• _Task statement_:
Determine how many lines of the material below include "relaxed", and reply with that number alone.

Segment Start: Data in this exercise

At the r2SCAN+rVV10 level, a free-standing (111) film of 5 cation layers cut from polar orthorhombic (Pca21) HfO2 (polar axis c, with 1 NH3 taken up on each face per 45 Å² cell) (remark: not checked against measurements) shows an interlayer relaxation between cation layers 1 and 2 relative to the bulk (numbered from the positive polar surface) of -0.2 %, an interlayer relaxation between cation layers 2 and 3 relative to the bulk (numbered from the positive polar surface) of 0.7 %, an interlayer relaxation between cation layers 3 and 4 relative to the bulk (numbered from the positive polar surface) of 0.8 % and an interlayer relaxation between cation layers 4 and 5 relative to the bulk (numbered from the positive polar surface) of 0.3 %.
According to r2SCAN+rVV10, an unsupported 6-cation-layer Hf0.5Zr0.5O2 (100) slab cleaved from the tetragonal P42/nmc phase (indexed on a 3.6 × 3.6 × 5.2 Å cell, Hf and Zr in alternate planes, bare) (remark: this method missed its lab check; the film left that phase as it relaxed, and what it became depends on the search) has an interlayer relaxation between cation layers 1 and 2 relative to the bulk (numbered from the surface, averaged over both faces) of -35.7 %, an interlayer relaxation between cation layers 2 and 3 relative to the bulk (numbered from the surface, averaged over both faces) of 40.0 % and an interlayer relaxation between cation layers 3 and 4 relative to the bulk (numbered from the surface, averaged over both faces) of -29.5 %.
According to r2SCAN+rVV10, a freestanding (001)-oriented rutile TiO2 (P42/mnm) film 10 cation layers thick (2×2 cell, with 12 H2O taken up on each face per 84 Å² cell) (remark: not checked against measurements; some molecules are loosely bound and turn easily; sensitive to the arrangement of H) has a cation layer 1–2 spacing change vs. bulk (layer 1 on the higher-E_vac side) of 4.2 %, a cation layer 2–3 spacing change vs. bulk (layer 1 on the higher-E_vac side) of -3.1 %, a cation layer 3–4 spacing change vs. bulk (layer 1 on the higher-E_vac side) of 3.0 %, a cation layer 4–5 spacing change vs. bulk (layer 1 on the higher-E_vac side) of -2.7 %, a cation layer 5–6 spacing change vs. bulk (layer 1 on the higher-E_vac side) of 2.7 % and a cation layer 6–7 spacing change vs. bulk (layer 1 on the higher-E_vac side) of -2.7 %.
At the r2SCAN+rVV10 level, the 6-cation-layer α-Al2O3(11-20) slab (corundum, R-3c) in vacuum (indexed on a 4.8 × 4.8 × 13.0 Å cell, with 4 HF taken up on each face per 36 Å² cell) (remark: not checked against measurements) shows an interlayer relaxation between cation layers 1 and 2 relative to the bulk (numbered from the surface, averaged over both faces) of 0.4 %, an interlayer relaxation between cation layers 2 and 3 relative to the bulk (numbered from the surface, averaged over both faces) of -0.1 % and an interlayer relaxation between cation layers 3 and 4 relative to the bulk (numbered from the surface, averaged over both faces) of 0.0 %.
At the r2SCAN+rVV10 level, a free-standing (010) film of 6 cation layers cut from polar orthorhombic (Pca21) ZrO2 (polar axis c, with 3 H2O taken up on each face per 27 Å² cell) (remark: not checked against measurements) shows an interlayer relaxation between cation layers 1 and 2 relative to the bulk (numbered from the surface, averaged over both faces) of -1.8 %, an interlayer relaxation between cation layers 2 and 3 relative to the bulk (numbered from the surface, averaged over both faces) of 0.1 % and an interlayer relaxation between cation layers 3 and 4 relative to the bulk (numbered from the surface, averaged over both faces) of -0.5 %.
At the r2SCAN+rVV10 level, a free-standing (0001) film of 4 cation layers cut from α (corundum, R-3c) Ga2O3 (indexed on a 5.0 × 5.0 × 13.4 Å cell, bare) (remark: this method missed its lab check) shows an interlayer relaxation between cation layers 1 and 2 relative to the bulk (numbered from the surface, averaged over both faces) of -19.7 % and an interlayer relaxation between cation layers 2 and 3 relative to the bulk (numbered from the surface, averaged over both faces) of 5.5 %.
At the r2SCAN+rVV10 level, a freestanding (111)-oriented cubic fluorite CeO2 (Fm-3m) film 4 cation layers thick (bare) (remark: this method missed its lab check) shows an interlayer relaxation between cation layers 1 and 2 relative to the bulk (numbered from the surface, averaged over both faces) of -0.7 % and an interlayer relaxation between cation layers 2 and 3 relative to the bulk (numbered from the surface, averaged over both faces) of 0.1 %.
At the r2SCAN+rVV10 level, a free-standing (10-10) film of 2 cation layers cut from hexagonal (P-3m1) La2O3 (indexed on a 3.9 × 3.9 × 6.1 Å cell, bare) (remark: this method missed its lab check; it may have no barrier to the lower form; only metastable) shows an interlayer relaxation between cation layers 1 and 2 relative to the bulk (numbered from the surface, averaged over both faces) of -1.5 %.
According to r2SCAN+rVV10, a free-standing (0001) film of 5 cation layers cut from wurtzite (P63mc) AlN (bare, faces named by its polarization as cut) (remark: this method missed its lab check; the film left that phase as it relaxed, and what it became depends on the search) has an interlayer relaxation between cation layers 1 and 2 relative to the bulk (numbered from the positive polar surface) of -14.8 %, an interlayer relaxation between cation layers 2 and 3 relative to the bulk (numbered from the positive polar surface) of -11.5 %, an interlayer relaxation between cation layers 3 and 4 relative to the bulk (numbered from the positive polar surface) of -11.5 % and an interlayer relaxation between cation layers 4 and 5 relative to the bulk (numbered from the positive polar surface) of -14.8 %.
At the r2SCAN+rVV10 level, a freestanding (110)-oriented rutile GeO2 (P42/mnm) film 4 cation layers thick (2×1 cell, with 2 × (O replaced by NH) on each face per 36 Å² cell) (remark: not checked against measurements) shows an interlayer relaxation between cation layers 1 and 2 relative to the bulk (numbered from the surface, averaged over both faces) of 0.0 % and an interlayer relaxation between cation layers 2 and 3 relative to the bulk (numbered from the surface, averaged over both faces) of 0.5 %.
At the r2SCAN+rVV10 level, a freestanding (001)-oriented rutile SnO2 (P42/mnm) film 5 cation layers thick (bare) (remark: this method missed its lab check) shows an interlayer relaxation between cation layers 1 and 2 relative to the bulk (numbered from the surface, averaged over both faces) of -15.0 % and an interlayer relaxation between cation layers 2 and 3 relative to the bulk (numbered from the surface, averaged over both faces) of 5.7 %.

Segment End: Data in this exercise

• _Solution to this problem_:
2